> _TASK DETAILS_:
Lines from the beginning of the entries up to and including the one with "O -0.092 10.686 -15.027" must be duplicated word for word; leave out all others.

Saved entries
---*---

Relaxed structures from a DFT study of Ca on Zn's site in Zn2SnO4 (P4122)

They can include metastable forms and reference structures, such as a clean host or a free molecule. Learned potentials proposed many of the starting structures, and made any amorphous part.

A periodic cell (64 O, 16 Sn and 32 Zn atoms), relaxed in DD-RSH-CAM:
112
Lattice="6.133 6.133 -8.6148 6.133 -6.133 -8.6148 -6.133 6.133 -8.6148" pbc="T T T"
Zn 4.737 6.133 -23.691
O 4.54 3.202 -21.642
O 4.552 6.042 -21.585
Zn 6.133 4.738 -21.537
O 7.726 3.202 -21.432
O 2.931 4.54 -19.488
Sn 7.584 3.067 -19.383
O 6.225 4.553 -19.432
O 2.931 1.593 -19.278
O 6.225 1.58 -19.335
O 9.064 1.593 -19.278
O 2.931 7.726 -19.278
Zn 4.585 4.585 -18.306
O 1.581 0.091 -17.278
O 7.714 0.091 -17.278
O 1.593 2.931 -17.334
O 7.726 2.931 -17.334
O 1.581 6.224 -17.278
O 1.593 9.064 -17.334
O 4.552 0.091 -17.181
O 10.685 0.091 -17.181
Zn 6.133 1.395 -17.23
Sn 3.067 1.452 -17.229
Sn 9.2 1.452 -17.229
O 4.552 6.224 -17.181
Sn 3.067 7.585 -17.23
O 4.54 2.931 -17.125
Zn 1.548 4.585 -16.153
O 3.202 1.593 -15.181
O 9.335 1.593 -15.181
O 3.202 7.726 -15.181
Zn 4.737 0 -15.076
O -0.091 1.58 -15.124
O 6.041 1.58 -15.124
Sn -1.451 3.066 -15.076
Sn 4.682 3.066 -15.076
Zn -1.396 6.133 -15.076
Zn 4.737 6.133 -15.076
O -0.092 7.713 -15.124
Sn -1.451 9.199 -15.076
O 3.202 -1.593 -14.971
O 9.335 -1.593 -14.971
O 3.202 4.54 -14.971
O -0.092 4.553 -15.027
O 6.041 4.553 -15.027
O -0.092 10.686 -15.027
Zn 1.548 1.548 -13.999
Zn 7.681 1.548 -13.999
Zn 1.548 7.681 -13.999
O 4.54 -2.931 -13.027
O 4.552 -0.091 -12.971
O -1.593 3.202 -13.027
O 4.54 3.202 -13.027
O -1.581 6.042 -12.971
O 4.552 6.042 -12.971
Sn 3.066 -1.452 -12.922
Sn 9.199 -1.452 -12.922
Zn 6.133 -1.395 -12.922
O 1.581 -0.091 -12.874
O 7.714 -0.091 -12.874
Zn 0 4.738 -12.922
Sn 3.066 4.681 -12.922
Zn 6.133 4.738 -12.922
O 1.581 6.042 -12.874
O 7.726 -2.931 -12.818
O 1.593 3.202 -12.818
O 7.726 3.202 -12.817
Zn -1.548 1.548 -11.846
Zn 4.585 1.548 -11.846
Zn -1.548 7.681 -11.846
O 2.931 -1.593 -10.873
O -3.202 4.54 -10.873
O 2.931 4.54 -10.873
Sn 7.584 -3.066 -10.769
O 6.224 -1.58 -10.817
Zn 1.396 0 -10.768
Zn 7.529 0 -10.768
Sn 1.451 3.067 -10.769
Sn 7.584 3.067 -10.769
O 0.092 4.553 -10.817
O 6.225 4.553 -10.817
Zn 1.396 6.133 -10.768
O 6.225 -4.553 -10.72
O 0.092 1.58 -10.72
O 2.931 1.593 -10.663
O 6.225 1.58 -10.72
Zn 4.585 -1.548 -9.691
Zn -1.548 4.585 -9.691
Zn 4.585 4.585 -9.691
O 1.581 0.091 -8.663
O 1.593 2.931 -8.72
Zn 6.133 -4.738 -8.615
O 4.552 0.091 -8.566
Zn 0 1.395 -8.615
Zn 6.133 1.395 -8.615
Sn 3.067 1.452 -8.615
O 4.54 -3.202 -8.51
O -1.593 2.931 -8.51
O 4.54 2.931 -8.51
Zn 1.548 -1.548 -7.538
Zn -4.585 4.585 -7.538
Zn 1.548 4.585 -7.538
O 3.202 1.593 -6.566
O -0.092 1.58 -6.51
Sn -1.451 3.066 -6.461
O 3.202 -1.593 -6.356
O -0.092 4.553 -6.413
Zn 1.548 1.548 -5.384
Sn 3.066 -1.452 -4.307
O 1.581 -0.091 -4.259
Zn -1.548 1.548 -3.231
Zn 1.396 0 -2.154

A periodic cell (1 Ca, 64 O, 16 Sn and 31 Zn atoms, charge +2), relaxed in DD-RSH-CAM:
112
Lattice="6.133 6.133 -8.6148 6.133 -6.133 -8.6148 -6.133 6.133 -8.6148" pbc="T T T"
O 6.033 4.576 -23.603
O 4.504 3.169 -21.649
O 4.652 6.047 -21.584
O 7.722 3.41 -21.506
Zn 5.994 4.504 -21.509
Sn 3.081 4.694 -21.525
Zn 4.429 7.665 -20.388
O 2.972 4.516 -19.472
O 6.206 4.596 -19.462
O 6.209 1.663 -19.375
Sn 7.596 3.126 -19.435
O 9.043 1.685 -19.336
O 2.936 1.563 -19.241
O 2.896 7.687 -19.23
Zn 4.553 4.557 -18.254
O 7.662 2.995 -17.392
O 7.656 0.132 -17.313
O 10.602 0.11 -17.256
Zn 6.097 1.46 -17.26
Sn 9.138 1.49 -17.283
O 1.611 2.873 -17.288
O 1.613 9.034 -17.295
O 4.567 0.081 -17.176
Sn 3.02 1.351 -17.196
O 1.596 6.184 -17.24
O 4.595 6.202 -17.175
Zn 0.022 7.5 -17.206
Sn 3.074 7.545 -17.192
O 4.436 2.849 -16.977
Zn 1.533 4.537 -16.119
Zn 7.653 4.577 -16.116
Zn 1.557 10.699 -16.114
O -0.326 1.591 -15.33
Zn 10.76 -0.021 -15.193
O 9.222 1.641 -15.243
O 3.241 7.675 -15.156
Zn 4.923 -0.069 -15.127
O 6.044 1.592 -15.108
Zn -1.407 6.154 -15.059
O -0.089 7.732 -15.117
Sn -1.456 9.207 -15.101
O 9.345 -1.564 -14.968
O 3.228 1.193 -14.979
Sn 4.704 3.06 -14.963
O -0.136 4.545 -15.039
O 6.042 4.542 -14.981
Zn 4.743 6.105 -15.046
O 3.197 4.474 -14.925
O 2.371 0.516 -14.043
Zn 7.68 1.56 -13.975
Zn 1.566 7.708 -14.038
Ca 0.603 1.583 -13.414
O -1.581 3.118 -13.079
O 4.567 -2.939 -13.025
Sn 3.201 -1.401 -13.039
O 4.521 3.199 -12.961
O -1.58 6.017 -12.96
Zn 6.216 -1.45 -12.9
O 4.709 -0.125 -12.934
Sn -3.048 4.64 -12.888
Sn 3.071 4.743 -12.88
Zn 0.021 4.807 -12.937
Zn 6.155 4.751 -12.881
O 1.595 6.139 -12.86
O 4.579 6.05 -12.949
O 7.757 -2.932 -12.787
O 7.766 -0.077 -12.845
O 7.736 3.185 -12.776
O 1.554 3.41 -12.738
Zn 4.595 1.532 -11.821
Zn -1.582 7.639 -11.829
O 2.851 -1.399 -11.013
O 0.188 1.543 -11.016
O 6.257 -1.596 -10.788
O -3.18 4.488 -10.848
O 0.065 4.576 -10.772
O 2.93 4.599 -10.831
O 6.232 4.551 -10.802
Zn 1.335 6.176 -10.78
O 6.237 -4.552 -10.709
Sn 7.614 -3.08 -10.729
Zn 7.516 -0.009 -10.738
O 2.903 1.6 -10.663
O 6.221 1.568 -10.677
Sn 1.464 3.139 -10.722
Sn 7.569 3.059 -10.724
Zn 1.368 -0.023 -10.545
Zn 4.59 -1.485 -9.736
Zn -1.552 4.555 -9.657
Zn 4.584 4.599 -9.713
Zn 6.083 -4.765 -8.67
O 1.561 2.913 -8.706
O -4.589 6.165 -8.662
O 4.401 -3.109 -8.607
O 1.571 0.117 -8.598
O 4.545 0.107 -8.568
Sn 3.083 1.474 -8.612
Zn 0.02 1.405 -8.506
O -1.528 2.848 -8.52
O 4.528 2.956 -8.514
Zn 1.573 4.62 -7.571
Sn 4.559 -3.006 -6.572
O 3.213 1.608 -6.565
O -0.051 1.527 -6.455
Sn -1.388 3.004 -6.459
O -2.847 4.424 -6.424
O -0.019 4.491 -6.41
O 3.152 -1.551 -6.333
Zn 1.592 1.527 -5.338
O 1.615 -0.109 -4.22
Zn -1.524 1.558 -3.222
Zn 1.401 -0.012 -2.154

A periodic cell (1 Ca, 64 O, 16 Sn and 31 Zn atoms), relaxed in DD-RSH-CAM:
112
Lattice="6.133 6.133 -8.6148 6.133 -6.133 -8.6148 -6.133 6.133 -8.6148" pbc="T T T"
Zn 4.677 6.119 -23.712
O 4.538 3.206 -21.644
O 4.553 6.045 -21.582
Zn 6.113 4.686 -21.513
O 7.733 3.154 -21.417
Zn 4.572 7.689 -20.456
O 2.926 4.547 -19.486
Sn 7.572 3.056 -19.373
O 6.208 4.534 -19.408
O 2.93 1.598 -19.301
O 6.212 1.575 -19.335
O 9.051 1.58 -19.28
O 2.927 7.734 -19.276
Zn 4.579 4.59 -18.302
O 1.595 0.104 -17.264
O 7.7 0.086 -17.276
Sn 3.102 1.456 -17.27
O 1.614 2.933 -17.332
O 7.705 2.926 -17.33
O 1.578 6.233 -17.278
O 1.593 9.068 -17.334
O 4.57 0.086 -17.207
O 10.659 0.082 -17.203
Zn 6.137 1.395 -17.226
Sn 9.181 1.446 -17.238
O 4.552 6.233 -17.18
Sn 3.066 7.59 -17.227
O 4.562 2.951 -17.147
Zn 1.545 4.597 -16.161
Zn 7.671 4.586 -16.169
Zn 1.549 10.712 -16.155
O 3.327 1.572 -15.254
O -0.239 1.568 -15.236
O 9.28 1.607 -15.194
O 3.207 7.726 -15.181
Zn 4.746 0.011 -15.079
O 6.064 1.592 -15.123
Sn 4.709 3.082 -15.092
Zn -1.391 6.137 -15.078
Zn 4.732 6.145 -15.074
O -0.092 7.715 -15.127
Sn -1.45 9.202 -15.079
O 6.035 -1.569 -15.018
O 9.332 -1.587 -14.966
O -0.102 4.536 -15.04
O 3.192 4.527 -14.962
O 6.045 4.576 -15.026
O -0.095 10.693 -15.028
O 3.193 -1.601 -14.95
Ca 1.53 1.537 -14
Zn 7.674 1.555 -13.993
Zn 1.548 7.681 -14.001
O 4.557 -2.946 -13.021
O 4.529 -0.094 -12.956
O -1.608 3.199 -13.045
O 4.52 3.199 -13.033
O -1.577 6.041 -12.978
O 4.568 6.053 -12.97
Sn 3.077 -1.504 -12.886
Zn 6.13 -1.383 -12.917
Sn 9.196 -1.443 -12.916
O 7.709 -0.085 -12.867
Sn 3.074 4.715 -12.902
Zn 6.138 4.742 -12.92
Zn 0.004 4.752 -12.918
O 1.585 6.07 -12.872
O 7.726 -2.924 -12.815
O 1.562 -0.23 -12.76
O 7.72 3.214 -12.814
O 1.565 3.333 -12.741
Zn -1.541 7.68 -11.855
Zn 4.589 1.552 -11.836
Zn 4.579 7.679 -11.828
O -3.205 4.544 -10.874
Sn 7.582 -3.059 -10.765
O 2.944 -1.637 -10.843
O 6.225 -1.574 -10.814
Zn 7.529 0.005 -10.766
Sn 7.582 3.073 -10.768
O 0.079 4.578 -10.789
O 2.944 4.569 -10.848
O 6.226 4.56 -10.815
Zn 1.388 6.144 -10.771
O 6.225 -4.55 -10.712
Zn 1.379 -0.017 -10.741
O 0.097 1.601 -10.73
O 2.925 1.621 -10.662
O 6.225 1.585 -10.717
Sn 1.448 3.109 -10.726
Zn 4.581 -1.545 -9.69
Zn -1.553 4.587 -9.69
Zn 4.583 4.585 -9.693
O 1.576 0.1 -8.668
O 1.591 2.937 -8.694
Zn 6.108 -4.748 -8.64
O 4.552 0.098 -8.566
Zn -0.005 1.405 -8.615
Zn 6.13 1.402 -8.615
Sn 3.067 1.455 -8.615
O 4.488 -3.182 -8.537
O -1.596 2.935 -8.507
O 4.54 2.933 -8.51
Zn 1.54 4.599 -7.528
O 3.202 1.601 -6.565
Sn 4.62 -3.048 -6.494
O -0.09 1.588 -6.511
Sn -1.452 3.072 -6.46
O 3.179 -1.569 -6.361
Zn 1.547 1.554 -5.382
Sn 3.066 -1.445 -4.306
O 1.582 -0.083 -4.254
Zn 1.399 0.003 -2.15

A periodic cell (1 Ca, 64 O, 16 Sn and 31 Zn atoms, charge +1, net moment 1 μB), relaxed in DD-RSH-CAM:
112
Lattice="6.133 6.133 -8.6148 6.133 -6.133 -8.6148 -6.133 6.133 -8.6148" pbc="T T T"
Zn 4.664 6.121 -23.704
O 6.065 4.571 -23.583
O 4.514 3.186 -21.638
O 4.563 6.023 -21.569
Zn 6.017 4.587 -21.471
O 7.715 3.218 -21.424
Zn 4.572 7.685 -20.456
O 2.919 4.547 -19.487
Sn 7.571 3.054 -19.367
O 6.215 4.557 -19.433
O 2.925 1.597 -19.305
O 6.214 1.584 -19.348
O 9.057 1.61 -19.295
O 2.93 7.732 -19.275
Zn 4.561 4.592 -18.296
O 1.6 0.101 -17.252
O 7.702 0.091 -17.29
Sn 3.112 1.45 -17.284
O 1.617 2.929 -17.32
O 7.704 2.941 -17.337
O 1.578 6.236 -17.281
O 1.595 9.069 -17.33
O 4.58 0.082 -17.212
O 10.652 0.082 -17.204
Zn 6.14 1.396 -17.226
Sn 9.181 1.452 -17.246
O 4.572 2.951 -17.155
O 4.555 6.232 -17.18
Zn 0.002 7.542 -17.23
Sn 3.067 7.59 -17.229
Zn 1.545 4.611 -16.17
Zn 7.671 4.576 -16.133
O -0.267 1.568 -15.256
O 3.351 1.557 -15.269
O 9.275 1.607 -15.201
O 3.212 7.728 -15.178
Zn 4.757 0.007 -15.088
O 6.07 1.588 -15.128
Sn 4.717 3.078 -15.094
Zn -1.387 6.138 -15.07
Zn 4.734 6.142 -15.074
O -0.091 7.725 -15.124
Sn -1.451 9.208 -15.082
O 6.038 -1.572 -15.017
O 9.339 -1.582 -14.967
O -0.095 4.525 -15.038
O 3.183 4.508 -14.957
O 6.041 4.575 -15.016
O 3.198 -1.616 -14.933
Ca 1.529 1.712 -14.13
Zn 7.674 1.564 -13.995
Zn 1.551 7.681 -14.01
O 4.585 -2.984 -13.019
O -1.608 3.189 -13.049
O 4.511 3.19 -13.034
O -1.574 6.034 -12.978
O 4.575 6.044 -12.972
Sn 3.145 -1.567 -12.891
Zn 6.151 -1.383 -12.923
Sn 9.174 -1.443 -12.92
O 1.581 -0.167 -12.883
O 4.515 -0.106 -12.948
O 7.707 -0.075 -12.867
Sn -3.067 4.681 -12.911
Sn 3.077 4.719 -12.896
Zn 6.147 4.736 -12.916
Zn 0.002 4.759 -12.912
O 1.591 6.085 -12.866
O 7.716 -2.922 -12.81
O 7.717 3.212 -12.814
O 1.558 3.348 -12.738
Zn 4.591 1.557 -11.835
Zn 4.602 7.644 -11.818
Zn -1.554 7.657 -11.85
O 2.894 -1.558 -10.873
O -3.205 4.542 -10.866
Sn 7.574 -3.06 -10.755
O 6.213 -1.574 -10.815
Zn 7.522 0.009 -10.763
Sn 7.581 3.072 -10.767
O 0.081 4.566 -10.788
O 2.942 4.557 -10.845
O 6.227 4.561 -10.813
Zn 1.385 6.138 -10.769
O 6.231 -4.558 -10.702
O 0.116 1.563 -10.743
O 2.897 1.57 -10.673
O 6.219 1.586 -10.716
Sn 1.446 3.095 -10.732
Zn 1.361 -0.041 -10.596
Zn 4.581 -1.528 -9.683
Zn -1.552 4.586 -9.695
Zn 4.584 4.591 -9.7
O 1.596 2.933 -8.699
Zn 6.106 -4.762 -8.649
O 1.577 0.105 -8.61
O 4.553 0.105 -8.562
Zn -0.009 1.416 -8.593
Sn 3.073 1.463 -8.604
O 4.472 -3.165 -8.546
O -1.586 2.93 -8.515
O 4.544 2.941 -8.509
Zn -4.578 4.577 -7.541
Zn 1.545 4.606 -7.536
O 3.21 1.607 -6.559
Sn 4.601 -3.037 -6.501
O -0.081 1.582 -6.508
Sn -1.434 3.061 -6.475
O 3.177 -1.561 -6.352
Zn 1.554 1.548 -5.375
O 1.588 -0.084 -4.251
Zn 1.405 -0.004 -2.149

A periodic cell (1 Ca, 64 O, 16 Sn and 31 Zn atoms, charge +1, net moment 1 μB), relaxed in HSE06:
112
Lattice="6.133 6.133 -8.6148 6.133 -6.133 -8.6148 -6.133 6.133 -8.6148" pbc="T T T"
Zn 4.67 6.146 -23.699
O 6.075 4.58 -23.58
O 4.615 3.258 -21.614
O 4.57 6.063 -21.578
Zn 6.096 4.63 -21.509
O 7.721 3.135 -21.425
O 6.185 4.536 -19.455
O 2.923 4.566 -19.479
Sn 7.579 3.037 -19.367
O 2.938 1.599 -19.319
O 6.202 1.567 -19.329
O 9.064 1.571 -19.289
O 2.924 7.728 -19.288
Zn 4.553 4.589 -18.3
O 1.589 0.087 -17.261
O 7.701 0.07 -17.277
Sn 3.103 1.452 -17.274
O 1.61 2.936 -17.328
O 7.696 2.93 -17.322
O 1.57 6.217 -17.279
O 1.583 9.073 -17.318
O 4.574 0.07 -17.205
O 10.673 0.061 -17.185
Zn 6.139 1.38 -17.215
Sn 9.189 1.437 -17.235
O 4.575 2.955 -17.165
O 4.562 6.215 -17.186
Sn 3.065 7.58 -17.231
Zn 1.553 4.589 -16.161
Zn 7.679 4.576 -16.154
O -0.22 1.57 -15.236
O 3.323 1.565 -15.248
O 9.282 1.602 -15.18
O 3.213 7.719 -15.175
Zn 4.747 0.012 -15.085
O 6.072 1.583 -15.123
Sn -1.503 3.096 -15.114
Sn 4.713 3.085 -15.094
Zn -1.372 6.138 -15.079
Zn 4.749 6.142 -15.076
O -0.079 7.727 -15.128
Sn -1.451 9.203 -15.094
O 3.187 -1.601 -14.952
O 6.049 -1.557 -15.007
O 9.348 -1.575 -14.968
O -0.083 4.549 -15.04
O 3.192 4.534 -14.976
O 6.063 4.581 -15.023
Ca 1.533 1.528 -13.995
Zn 7.672 1.584 -13.996
Zn 1.56 7.661 -14.016
O 4.578 -2.958 -13.007
O 4.478 -0.076 -12.95
O -1.599 3.204 -13.037
O 4.525 3.194 -13.024
O -1.568 6.069 -12.982
O 4.575 6.064 -12.975
Sn 3.083 -1.546 -12.89
Zn 6.12 -1.364 -12.92
Sn 9.182 -1.398 -12.912
O 7.684 -0.051 -12.87
Sn -3.066 4.702 -12.918
Sn 3.075 4.718 -12.906
Zn 0.004 4.758 -12.921
Zn 6.141 4.75 -12.922
O 1.579 6.082 -12.868
O 7.75 -2.915 -12.831
O 1.465 -0.301 -12.773
O 7.711 3.221 -12.826
O 1.556 3.325 -12.754
Zn -1.564 1.578 -11.836
Zn 4.584 1.571 -11.832
Zn -1.536 7.663 -11.833
Zn 4.586 7.664 -11.826
O -3.205 4.557 -10.861
Sn 7.572 -3.055 -10.768
O 2.926 -1.613 -10.841
O 6.201 -1.564 -10.833
Zn 7.506 0.013 -10.758
Sn 7.574 3.079 -10.769
O 0.059 4.582 -10.793
O 2.943 4.568 -10.84
O 6.211 4.571 -10.817
Zn 1.377 6.134 -10.769
O 6.216 -4.555 -10.712
Zn 1.387 -0.014 -10.709
O 0.088 1.584 -10.736
O 2.907 1.585 -10.684
O 6.203 1.586 -10.714
Sn 1.436 3.11 -10.729
Zn 4.578 -1.546 -9.69
Zn -1.562 4.583 -9.692
Zn 4.58 4.592 -9.706
O 1.569 0.077 -8.664
O 1.587 2.936 -8.684
Zn 6.113 -4.758 -8.643
O 4.494 -3.177 -8.551
O 4.556 0.089 -8.566
Zn -0.008 1.399 -8.619
Sn 3.065 1.449 -8.613
Zn 6.133 1.393 -8.618
O -1.584 2.935 -8.518
O 4.548 2.946 -8.521
Zn -4.551 4.577 -7.552
Zn 1.543 4.596 -7.529
O -0.067 1.582 -6.518
O 3.203 1.608 -6.547
Sn -1.436 3.069 -6.463
O 3.183 -1.55 -6.369
Zn 1.547 1.556 -5.379
O 1.578 -0.061 -4.252
Zn 1.392 0.003 -2.154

---*---

> _RESULT OF THE EXERCISE_:
Relaxed structures from a DFT study of Ca on Zn's site in Zn2SnO4 (P4122)

They can include metastable forms and reference structures, such as a clean host or a free molecule. Learned potentials proposed many of the starting structures, and made any amorphous part.

A periodic cell (64 O, 16 Sn and 32 Zn atoms), relaxed in DD-RSH-CAM:
112
Lattice="6.133 6.133 -8.6148 6.133 -6.133 -8.6148 -6.133 6.133 -8.6148" pbc="T T T"
Zn 4.737 6.133 -23.691
O 4.54 3.202 -21.642
O 4.552 6.042 -21.585
Zn 6.133 4.738 -21.537
O 7.726 3.202 -21.432
O 2.931 4.54 -19.488
Sn 7.584 3.067 -19.383
O 6.225 4.553 -19.432
O 2.931 1.593 -19.278
O 6.225 1.58 -19.335
O 9.064 1.593 -19.278
O 2.931 7.726 -19.278
Zn 4.585 4.585 -18.306
O 1.581 0.091 -17.278
O 7.714 0.091 -17.278
O 1.593 2.931 -17.334
O 7.726 2.931 -17.334
O 1.581 6.224 -17.278
O 1.593 9.064 -17.334
O 4.552 0.091 -17.181
O 10.685 0.091 -17.181
Zn 6.133 1.395 -17.23
Sn 3.067 1.452 -17.229
Sn 9.2 1.452 -17.229
O 4.552 6.224 -17.181
Sn 3.067 7.585 -17.23
O 4.54 2.931 -17.125
Zn 1.548 4.585 -16.153
O 3.202 1.593 -15.181
O 9.335 1.593 -15.181
O 3.202 7.726 -15.181
Zn 4.737 0 -15.076
O -0.091 1.58 -15.124
O 6.041 1.58 -15.124
Sn -1.451 3.066 -15.076
Sn 4.682 3.066 -15.076
Zn -1.396 6.133 -15.076
Zn 4.737 6.133 -15.076
O -0.092 7.713 -15.124
Sn -1.451 9.199 -15.076
O 3.202 -1.593 -14.971
O 9.335 -1.593 -14.971
O 3.202 4.54 -14.971
O -0.092 4.553 -15.027
O 6.041 4.553 -15.027
O -0.092 10.686 -15.027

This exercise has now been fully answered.